Work to be completed =
Using the material below, return exactly the lines between the one holding "yields 0.1 eV." and the one holding "Here the dopant", inclusive, and no others.

(Stored data)

These calculated values have been blurred a little, so none is exact.

As for interstitial Cl at the Si0.75Ge0.25/Si(110) interface (1.19×10¹⁴ per cm²) (remark: the alloy is an ordered stand-in), the interfacial segregation energy relative to bulk Si0.75Ge0.25 with approximate hybrid DFT (HSE06) comes out at about 0.0 eV.
Going by approximate hybrid DFT (HSE06), the dopant segregation energy (interface minus Ge bulk) for Tl in place of Ge at the interface of GaAs on Ge(110) (1.46×10¹⁴ per cm²) should be about -0.1 eV.
Question: For the hydrogen interstitial at the interface between AlAs and the GaAs(001) substrate (1.56×10¹⁴ per cm²) (remark: a nearly equal site gives another shift), what is the interfacial segregation energy relative to bulk GaAs in approximate hybrid DFT (HSE06)? Answer: -0.11 eV.
The approximate DFT (r2SCAN) prediction for the interfacial segregation energy relative to bulk Al0.25Ga0.75N of Mn substituting for Al or Ga at the Al0.25Ga0.75N/GaN(0001) interface (2.85×10¹⁴ per cm²) is 0.0 eV.
For interstitial O at the GaAs/Ge(001) interface (1.55×10¹⁴ per cm²) (remark: a nearly equal site gives another shift), we find the approximate hybrid DFT (HSE06) dopant segregation energy (interface minus Ge bulk) to be about -0.1 eV.
Going by approximate DFT (r2SCAN), the interfacial segregation energy relative to bulk In0.5Ga0.5As for B substituting for Ga or In at the In0.5Ga0.5As/InP(001) interface (0.72×10¹⁴ per cm²) should be about -0.32 eV.
Turning to Sn in place of Al, Ga or In at the interface of In0.5Al0.5P on In0.5Ga0.5P(001) (0.78×10¹⁴ per cm²), the approximate DFT (r2SCAN) interfacial segregation energy relative to bulk In0.5Ga0.5P amounts to -0.02 eV.
The approximate DFT (r2SCAN) number for the interfacial segregation energy relative to bulk InP of Sb substituting for As or P at the In0.5Ga0.5As/InP(001) interface (1.43×10¹⁴ per cm²) is about 0.0 eV.
For the interfacial segregation energy relative to bulk Al0.5Ga0.5As for Si substituting for Al or Ga at the Al0.5Ga0.5As/GaAs(001) interface (0.78×10¹⁴ per cm²), the approximate DFT (r2SCAN) value is about 0.00 eV.
Applied to O in place of As at the interface of In0.5Al0.5As on In0.5Ga0.5As(001) (1.44×10¹⁴ per cm²), approximate DFT (r2SCAN) gives the interfacial segregation energy relative to bulk In0.5Al0.5As as -0.03 eV.
Within approximate DFT (r2SCAN), the interfacial segregation energy relative to bulk AlN for Mg substituting for Al or Ga at the AlN/GaN(0001) interface (2.85×10¹⁴ per cm²) comes to about -0.2 eV.
We report the approximate DFT (r2SCAN) dopant segregation energy (interface minus Si bulk) for substitutional Al on Ge or Si sites at the Si0.5Ge0.5/Si(111) interface (0.65×10¹⁴ per cm²) (remark: the alloy is an ordered stand-in) as -0.3 eV.
For the interfacial segregation energy relative to bulk In0.5Ga0.5As of Bi substituting for As or P at the In0.5Ga0.5As/InP(001) interface (1.43×10¹⁴ per cm²), approximate hybrid DFT (HSE06) yields 0.1 eV.
Here the dopant segregation energy (interface minus Si bulk) for interstitial lithium at the interface of germanium grown on (001)-oriented silicon (0.84×10¹⁴ per cm²) is given by approximate DFT (r2SCAN) as about 0.01 eV.
Question: For interstitial Li at the Si0.5Ge0.5/Si(001) interface (1.69×10¹⁴ per cm²) (remark: the alloy is an ordered stand-in), what is the interfacial segregation energy relative to bulk Si0.5Ge0.5 in approximate hybrid DFT (HSE06)? Answer: -0.04 eV.

Source of all values: a machine-learned model estimating the named method's output, not calculations or measurements. Some random noise has been added.

ML-predicted r²SCAN | one F atom in an interstitial position at the buried interface of YGa-covered Si(111) (remark: an idealized interface) | segregation energy | -4.5 eV
Turning to one Bi atom in place of a host Si atom at the plane of contact between Cr3Si and Si(110) (remark: an idealized interface), the ML-predicted r²SCAN bulk-to-interface segregation energy amounts to about -1.1 eV.
For the C_Ge substitutional defect at the Ge(110) face beneath a layer of Yb (remark: an idealized interface), the ML-predicted r²SCAN segregation energy per dopant atom is about -0.84 eV.
Next is one P atom in place of a host Ge atom at the boundary between Ge(111) and a film of Ti2Pd (remark: an idealized interface), where ML-predicted r²SCAN puts the segregation energy (dopant energy at the best interface site minus that inside the semiconductor) at -1.8 eV.
The segregation energy per dopant atom for an interface between Re (hcp) and Ge(001) containing the Mg_Ge substitutional defect (remark: an idealized interface), according to ML-predicted r²SCAN, is -2.4 eV.
We report the ML-predicted r²SCAN segregation energy (best interface site versus semiconductor bulk, negative values favour pile-up) for the C_Ge substitutional defect at the interface of Ge(001) with an overlayer of La2O3 (remark: an idealized interface; a learned potential made the glass) as -1.27 eV.
Note on Si at a site normally held by Ge at the Lu2O3/Ge(001) interface (remark: an idealized interface; a learned potential made the glass): segregation energy per dopant atom with ML-predicted r²SCAN is -1.79 eV.
In the ML-predicted r²SCAN description of interstitial Cu located at the SiGe(110)/RhGe boundary (remark: an idealized interface), the segregation energy (dopant energy at the best interface site minus that inside the semiconductor) is about -1.5 eV.
At the ML-predicted r²SCAN level, the segregation energy for the Se-on-Si substitution at the boundary between Si(110) and a film of VSi2 (remark: an idealized interface) is -2.2 eV.
With ML-predicted r²SCAN, the segregation energy (negative when the best interface site is more stable than a site inside the semiconductor) for an extra Nb atom between lattice sites where GdSi2 meets Ge(111) (remark: an idealized interface) is -2.7 eV.
For the segregation energy (negative when the best interface site is more stable than a site inside the semiconductor) of a single Cr interstitial where Ta meets SiGe(001) (remark: an idealized interface), ML-predicted r²SCAN yields about -2.55 eV.
For O at an interstitial site in the interfacial region of Al (fcc)/Ge(001) (remark: an idealized interface), the segregation energy per dopant atom at the ML-predicted r²SCAN level of theory is about -2.2 eV.
The ML-predicted r²SCAN prediction for the segregation energy (negative when the best interface site is more stable than a site inside the semiconductor) of the Nb3Pt/Si(001) interface with the Na interstitial (remark: an idealized interface) is -1.3 eV.
In this work, the segregation energy (negative when the best interface site is more stable than a site inside the semiconductor) for one Zn atom in an interstitial position where BaSi6 meets Si(001) (remark: an idealized interface) at the ML-predicted r²SCAN level is -1.72 eV.
The ML-predicted r²SCAN dopant segregation energy for Mn at an interstitial site at the Ge(001) face beneath a layer of Tl (remark: an idealized interface) is -1.6 eV.

Estimated by a model fitted to DFT

- rhombohedral AlLaO3, I(i) diffusion, triply positive: ML-predicted r²SCAN migration barrier 1.95 eV
- bixbyite In2O3, vacancy-assisted diffusion of substitutional tantalum on indium sites, singly negative: ML-estimated r²SCAN migration barrier 3.19 eV
- BeO (P63mc), Pt migration by the interstitial mechanism, wurtzite, charge +2: ML-predicted HSE migration barrier 1.56 eV
- zinc-blende ZnS, Zr(i) diffusion, doubly positive: ML-r²SCAN migration barrier 1.26 eV
- ZrN (Fm-3m), In migration by the vacancy mechanism, rock-salt, on N's site, paired with a vacancy of N: ML-predicted r²SCAN migration barrier 3.89 eV
- bixbyite Sc2O3, vacancy-assisted diffusion of substitutional cadmium on scandium sites, net charge -4: ML-HSE migration barrier 2.41 eV
- zinc-blende BN, Cd(i) diffusion, net charge 0: estimated r²SCAN migration barrier 1.4 eV
- monoclinic HfO2, vacancy-assisted diffusion of substitutional barium on hafnium sites, net charge -6: ML-estimated r²SCAN migration barrier 3.18 eV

This document contains no calculations or measurements, only machine-learned estimates of what each named method would give. Some random noise has been added.

For the In(101)/MgF2(110) (rutile structure) interface with 0.45 ML of P (remark: not checked against measurements), the ML-predicted r2SCAN relaxed work of separation (cost per unit area of detaching the film, with the impurity on the more favourable face) is 0.31 J/m2.
Evaluating the relaxed separation work (lower of the values for leaving the impurity on the film or on the substrate) for Si-ended FeSi-type CoSi(111) coated with Mo(110), with 5.0e14 B atoms per square centimetre at the boundary (remark: this method has passed no lab check, and failed one on pairs that react) with ML-predicted r2SCAN+rVV10 gives 4.6 J/m2.
Our ML-predicted r2SCAN+rVV10 estimate of the impurity-modified work of separation for the Au(111)/rutile-type RuO2(110) boundary decorated with 9.4 Mn atoms per square nanometre (remark: this method has passed no lab check, and failed one on pairs that react) is 2.4 J/m².
In the ML-predicted r2SCAN description of the interface between Au(111) and IrO2(110) (rutile structure) containing 2.5 atoms/nm² of Cl (remark: not checked against measurements), the separation energy per unit area (after relaxation, impurity kept on the side that minimizes the energy) is about 0.7 J/m2.
Read every value below as a machine-learned estimate of what the stated method would give, not as a calculation or measurement. Some random noise has been added.

At the ML-estimated r2SCAN+rVV10 level, the relaxed film-substrate work of separation for NiAl(110) bonded to Ta-terminated Ta₂B(001) with Mn at 0.46 monolayer coverage in between (remark: this method has passed no lab check, and failed one on pairs that react) is 3.5 J m-2.
The value we adopt for the ML-estimated r2SCAN+rVV10 impurity-modified work of separation of MoSi₂(110) coated with Bi(0001), with B at a coverage of 0.43 ML at the boundary (remark: this method has passed no lab check, and failed one on pairs that react) is 1.25 J m-2.
For a system consisting of an overlayer of Ti(0001) on TeO₂(101) with 1.0e15 atoms/cm² of S at the buried interface (remark: this method failed a lab check: a work of adhesion's change between two substrates), the ML-estimated r2SCAN+rVV10 relaxed work of adhesion is 1.2 J m-2.
Within the ML-estimated r2SCAN+rVV10 approximation, the relaxed film-substrate work of separation for rock salt-structured TaN(001) coated with Ir(111), with 4.2 atoms/nm² of C at the boundary (remark: this method has passed no lab check, and failed one on pairs that react) takes the value 3.7 J m-2.
The ML-estimated r²SCAN result for the work of separation (relaxed separated slabs minus the joined interface, per unit area, with the impurity on its preferred side) of the Co(0001)/CaF₂(111) stack with N impurities at 3.9e14 cm⁻² between the layers (remark: not checked against measurements) is about 0.4 J m-2.
Question: For an overlayer of In(101) on β-gallia-structured Al₂O₃(100) with S impurities at 1.2e15 cm⁻² at the buried interface (remark: not checked against measurements), what is the relaxed film-substrate work of separation in ML-estimated r²SCAN? Answer: 0.2 J m-2.
Machine-learning estimates, not calculations

Calculations on the first-neighbour pair formed by the N-on-Ge substitution and the P_Ge substitutional defect in germanium with estimated HSE06 yield a binding energy for E_F pinned at mid-gap of 1.1 eV. With ML-estimated HSE06, we obtain for lanthanum on the silicon site next to a F_i interstitial in 4H-SiC a binding energy of the complex formed via La_Si(+1) + F_i(+1) → La_Si–F_i(+2) of 1.16 eV. Calculations on a nearest-neighbor pair of tin at a zinc site and substitutional nitrogen on the oxygen sublattice in wurtzite ZnO with ML-HSE06 yield a neutral complex dissociation energy of 2.73 eV. Calculations on a nearest-neighbor pair of an extra, interstitial manganese atom and titanium at a gallium site in zinc-blende GaAs with ML-HSE06 yield an energy released by the reaction Ti_Ga(+1) + Mn_i(+1) → Ti_Ga–Mn_i(+2) of 0.09 eV. With ML-HSE06, we obtain for a complex of Lu occupying one Hf site and the Ta_Hf substitutional defect at nearest-neighbour separation in HfO2 (space group Pca21) an association energy for Lu_Hf(0) + Ta_Hf(+1) → Lu_Hf–Ta_Hf(+1) of 0.11 eV. With ML-HSE06, we obtain for Sc on Zr's site next to interstitial Be in monoclinic ZrO2 a binding energy of the complex formed via Sc_Zr(0) + Be_i(+2) → Sc_Zr–Be_i(+2) of 0.35 eV. Calculations on Be on Sn's site next to Y on Sn's site in litharge-type SnO with estimated HSE06 yield a binding energy (positive if they attract) (Be_Sn(-1) + Y_Sn(+1) → Be_Sn–Y_Sn(0)) of 0.54 eV. Calculations on the first-neighbour pair formed by Zr on the W sublattice and the Cl_Se substitutional defect in 2H-WSe2 (space group P63/mmc) with surrogate HSE06 yield a complex binding energy, Cl_Se(+1) + Zr_W(-2) → Cl_Se–Zr_W(-1) of 1.41 eV. Calculations on B substituting for Si adjacent to the As-on-Si substitution in quartz (SiO2) (space group P3221) with ML-estimated HSE06 yield a binding energy of the neutral pair of 3.99 eV. With ML-estimated HSE06, we obtain for an interstitial K atom next to an interstitial vanadium atom in bixbyite diindium trioxide a binding energy Eb for K_i^+ + vanadium_i^2+ ⇌ (K_i-vanadium_i)^3+ (isolated defects minus complex) of -0.55 eV. Calculations on P at a site normally held by Al as a nearest neighbour of Mg at a site normally held by Al in theta-Al2O3 with ML-estimated HSE06 yield a binding energy (Fermi level at mid-gap) of 1.19 eV. With surrogate HSE06, we obtain for the Li-on-Ge substitution and the C_i defect side by side in zinc-blende SiGe (an ordered alloy) a binding energy when E_F lies at the valence band's top of 2.31 eV. Calculations on a vacancy left by a missing Al atom with substitutional Te on the N site as its nearest neighbour in wurtzite AlN (space group P63mc) with ML-predicted HSE06 yield a pair binding energy (Te_N(+1) + v_Al(0) → Te_N–v_Al(+1)) of 4.94 eV. Calculations on Al on the Sn sublattice next to one As atom in place of a host Sn atom in rutile SnO2 with estimated HSE06 yield a binding energy with pair and constituents neutral of 2.59 eV. With ML-HSE06, we obtain for substitutional W on the Ti sublattice beside P in place of one O atom in tetragonal SrTiO3 a fixed-charge binding energy for P_O(-1) + W_Ti(0) → P_O–W_Ti(-1) of 0.31 eV. With estimated HSE06, we obtain for Ge on the C sublattice paired with interstitial Fe at nearest-neighbour distance in C (space group Fd-3m) a binding energy (positive if they attract) (Ge_C(0) + Fe_i(-1) → Ge_C–Fe_i(-1)) of 0.84 eV.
Machine-learning estimates, not calculations

According to ML-predicted HSE06 hybrid DFT, a silicon monovacancy adjacent to chlorine at an interstitial site in 3C-SiC (space group F4̄3m, #216) (remark: shallow levels aren't counted) has a (0/+) donor level above the valence band of 0.52 eV.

Approximate values: calculated results with some random noise added.

Using approximate r²SCAN+rVV10, we find that the work of separation for the TaN (100) [Fm-3m]/YNi<sub>2</sub> (100) [Fd-3m] interface is 2.9 J/m2.
Here the (0/−1) charge transition level below the CBM for Zr on Hf's site in monoclinic HfO2 (P21/c) is given by approximate hybrid DFT (HSE06) as about -0.28 eV.
Property: valence band offset of In<sub>0.4375</sub>Ga<sub>0.5625</sub>As<sub>0.4375</sub>Sb<sub>0.5625</sub> with respect to InAs; system: an In<sub>0.4375</sub>Ga<sub>0.5625</sub>As<sub>0.4375</sub>Sb<sub>0.5625</sub>/InAs heterostructure, (110) orientation, at the in-plane lattice constant of InAs; approximate HSE06 + SOC value: about 0.3 eV.
Property: ΔE<sub>seg</sub> (GaAs bulk → interface); system: C in place of As at the interface of AlAs on GaAs(001) (1.56×10¹⁴ per cm²); approximate hybrid DFT (HSE06) value: about -0.5 eV.
What does approximate DFT (r2SCAN) give for the segregation energy from bulk Ge of F as an interstitial at the interface of GaAs on Ge(001) (1.55×10¹⁴ per cm²)? about -0.5 eV.
Approximate DFT (r2SCAN) predicts the barrier to migration along the (0 0 1) plane for boron diffusing interstitially in gallium nitride (singly positive) to be about 1.6 eV.
With the approximate DFT (r2SCAN) functional, the (−1/−2) charge transition level above the VBM for the zinc-vacancy pair (Zn<sub>Al</sub>–V<sub>Al</sub>) in aluminum nitride (remark: Zn_Al–v_Al can rearrange into a lower defect) works out to about 1.67 eV.
Our approximate DFT (r2SCAN) estimate of the ΔE<sub>seg</sub> (Si<sub>0.5</sub>Ge<sub>0.5</sub> bulk → interface) for P incorporated on Ge or Si sites at the boundary between the Si<sub>0.5</sub>Ge<sub>0.5</sub> layer and the underlying Si(111) (1.95×10¹⁴ per cm²) (remark: the alloy is an ordered stand-in) is -0.10 eV.
The approximate hybrid DFT (HSE06) value of the valence band offset of In<sub>0.25</sub>Ga<sub>0.75</sub>As with respect to GaAs for the interface of In0.25Ga0.75As on GaAs(001) is about 0.08 eV.
With approximate DFT (r2SCAN), the ΔE<sub>seg</sub> (GaAs bulk → interface) for the Sc-on-Ga or Sc-on-In substitutional defect at the interface of In<sub>0.5</sub>Ga<sub>0.5</sub>P on (001) GaAs (0.78×10¹⁴ per cm²) is -0.3 eV.
With the approximate HSE06 + SOC functional, the E<sub>seg</sub> (bulk → site) for the Sn-doped a-Ti<sub>0.50</sub>Si<sub>0.50</sub>/Si contact (sample 4, dopant on Si site 2 in the film, coordination 5 Ti + 2 Si) works out to -0.60 eV.
Machine-learning estimates, not calculations

| Compound | Theory | Remark | Work of separation [J/m²] |
|---|---|---|---|
| AlInP2(100) [P-4m2] [zincblende (110)] with a ThOS(001) [P4/nmm] overlayer | ML-predicted r²SCAN+rVV10 | - | 0.85 |
| AgAlSe2(110) [I-42d] with a Mg2NF(101) [I41/amd] overlayer | ML-predicted r²SCAN+rVV10 | - | 1.4 |
| NaHoS2(10-14) [R-3m] with a MgI2(01-11) [P-3m1] overlayer | ML-predicted r²SCAN+rVV10 | - | 0.43 |
| LiC(101) [Immm] with a W(110) [Im-3m] overlayer | ML-predicted r²SCAN+rVV10 | this method failed a lab check: work of separation | 2.3 |
| Ti(0001) [P63/mmc] with a Hf3Al3C5(0001) [P63/mmc] overlayer | ML-predicted r²SCAN+rVV10 | - | 3.4 |
| La2GeI2(0001) [R-3m] with a Ti6Ge5(011) [Ibam] overlayer | ML-predicted r²SCAN+rVV10 | this method failed a lab check: work of separation | 0.61 |
| VNi3(001) [I4/mmm] with a W2C(111) [Pbcn] overlayer | ML-predicted r²SCAN+rVV10 | - | 5.12 |
| TiSb2(110) [I4/mcm] with a NbIr(101) [P4/mmm] overlayer | ML-predicted r²SCAN+rVV10 | - | 3.04 |
| Y(0001)/NiGe(210) | ML-predicted r²SCAN+rVV10 | this method has passed no lab check, and failed one on pairs that react | 3.1 |
| CuAlS2(110) [I-42d] with a BaF2(110) [Fm-3m] overlayer | ML-predicted r²SCAN+rVV10 | - | 0.35 |
| Sm2O2Te(101) [I4/mmm] with a HfSiO4(100) [I41/amd] overlayer | ML-predicted r²SCAN+rVV10 | - | 1.12 |
| Mg(10-10) [P63/mmc] with a PdGe(111) [Pnma] overlayer | ML-predicted r²SCAN+rVV10 | - | 2.25 |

Estimated by a model fitted to DFT

film of CrSi2-type TaGe₂(0001) on trigonal Ge₂Sb₂Te₅(0001) / estimated r2SCAN+rVV10 (remark: this method failed a lab check: work of separation) / work of separation: 1.06 J/m²
film of cubic LaRu₂(100) on body-centered cubic Mo(111) / estimated r2SCAN+rVV10 / work of separation: 4.43 J/m²
film of orthorhombic Ti₆Ge₅(110) on cubic Ir(111) / estimated r2SCAN+rVV10 / work of separation: 5.29 J/m²
film of α-CaF₂(110) on cubic Cu₃NbS₄(110) / estimated r2SCAN+rVV10 / work of separation: 0.57 J/m²
film of chalcopyrite AgAlTe₂(101) on zinc-blende AgI(110) / estimated r2SCAN+rVV10 / work of separation: 0.31 J/m²
film of pyrochlore Bi₂Ru₂O₇(111) on trigonal ZrTe₂(0001) / estimated r2SCAN+rVV10 / work of separation: 0.44 J/m²
I4/mcm Cr5B3(101) on I4/mmm K2HgO2(001) / estimated r2SCAN+rVV10 (remark: this method failed a lab check: work of separation) / work of separation: 0.69 J/m²
Y(0001) on Al-ended Ti3AlC2(0001) (312 MAX structure) / estimated r2SCAN+rVV10 (remark: this method has passed no lab check, and failed one on pairs that react) / work of separation: 2.97 J/m²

Estimated by a model fitted to DFT

At the ML-HSE06 level, a Ga–Be defect pair (Ga(i)–Be(i)) in β-Ga2O3 shows a binding energy of the complex (Fermi level at the host's own trapped hole's level, positive = bound) of -1.47 eV.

None of the values below was calculated or measured; each is a machine-learned estimate of what the named method would yield. Some random noise has been added.

Using estimated HSE06 hybrid DFT, we find that the sequential binding energy (energy with which the preformed neutral cluster holds one further neutral interstitial) for a single lithium interstitial trapped by the Sb3V cluster in diamond-cubic Ge (Fd-3m) is 0.9 eV.
Based on estimated HSE06 hybrid DFT, the binding energy (positive if they attract) (between neutral defects) for a vacancy of Si next to interstitial Ti in diamond cubic Si (Fd-3m) is estimated at 3.3 eV.
The total binding energy that estimated HSE06 hybrid DFT assigns to the vacancy-centred Se2As2V cluster in diamond-cubic Ge (Fd-3m) (remark: all defects neutral) is 7.3 eV.
The estimated HSE06 hybrid DFT number for the association energy (positive means attraction) for neutral defects of rhenium at a substitutional site neighboring interstitial vanadium in Si is 2.27 eV.
The estimated HSE06 hybrid DFT association energy (neutral defects, positive if bound) for a nearest-neighbor F_i–Hf_i pair in diamond-cubic Ge (Fd-3m, cubic) is 1.9 eV.
For the attachment energy (one extra neutral interstitial joining a neutral cluster, positive if bound) of the B2V cluster in diamond-cubic Ge (Fd$\bar{3}$m) after capturing the fluorine interstitial, estimated HSE06 hybrid DFT yields 2.8 eV.
The value we adopt for the estimated HSE06 hybrid DFT binding energy (positive if they attract) (between neutral defects) of F on Ge's site next to interstitial Ni in diamond-cubic Ge (Fd-3m) is about 1.96 eV.
Next is a vacant site bordered by one S and one B in substitutional positions in germanium, where estimated HSE06 hybrid DFT puts the total binding energy (neutral cluster relative to all its separate neutral parts, positive if bound) at about 2.3 eV.
Estimated HSE06 hybrid DFT puts the binding energy E$_b$ for neutral defects (positive if bound) for a defect pair of oxygen substituting for silicon and the gold interstitial in zinc-blende SiGe (atomically ordered alloy) at 1.9 eV.
In this work, the binding energy (energy cost of separating the pair) for neutral pair from neutral constituents for a hafnium interstitial complexed with an aluminum interstitial in zinc blende Si₀.₅Ge₀.₅ (F4̄3m, an ordered alloy) at the estimated HSE06 hybrid DFT level is 0.99 eV.
We report the estimated HSE06 hybrid DFT interstitial trapping energy (energy before capture minus energy after, neutral charge states throughout) for a monovacancy with four Sn substituted in its first shell in diamond-cubic Ge (Fd-3m) with one aluminum atom in an interstitial position attached as 3.4 eV.
The estimated HSE06 hybrid DFT trap binding energy (last interstitial only, all species neutral, positive if trapped) for interstitial cobalt bound to a monovacancy with one P substituted in its first shell in diamond cubic Si (Fd-3m) is 3.8 eV.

(End Stored data)

Exercise response =
For the interfacial segregation energy relative to bulk In0.5Ga0.5As of Bi substituting for As or P at the In0.5Ga0.5As/InP(001) interface (1.43×10¹⁴ per cm²), approximate hybrid DFT (HSE06) yields 0.1 eV.
Here the dopant segregation energy (interface minus Si bulk) for interstitial lithium at the interface of germanium grown on (001)-oriented silicon (0.84×10¹⁴ per cm²) is given by approximate DFT (r2SCAN) as about 0.01 eV.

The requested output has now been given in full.